- Description of the task:
Please write out the line containing "AM05 | 138 |" and each line after it through the end of the data, exactly, and nothing else.

───── Extracted information

First-principles data

| Compound | Space group | Functional | B0 [GPa] |
|---|---|---|---|
| Ca2Sn2Se3S | I4/mmm, no. 139 | r2SCAN | 55 |
| Nb6MoCr | I4/mmm | r2SCAN | 192 |
| Zr6FeCo5 | Cmmm, no. 65 | PET-OMat-S (machine-learned potential) | 131 |
| HfFe4Ni | F-43m, no. 216 | r2SCAN | 161 |
| Sc2InGaO6 | R-3 | AM05 | 138 |
| Ti6VCrMn8 | I4/mmm, no. 139 | PET-OMat-S (machine-learned potential) | 158 |
| Ca3Mg2In2 | Immm, no. 71 | PBEsol | 33 |
| Ta3V8Au | P3m1, no. 156 | HSE12 | 214 |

──────────

- Task result:
| Sc2InGaO6 | R-3 | AM05 | 138 |
| Ti6VCrMn8 | I4/mmm, no. 139 | PET-OMat-S (machine-learned potential) | 158 |
| Ca3Mg2In2 | Immm, no. 71 | PBEsol | 33 |
| Ta3V8Au | P3m1, no. 156 | HSE12 | 214 |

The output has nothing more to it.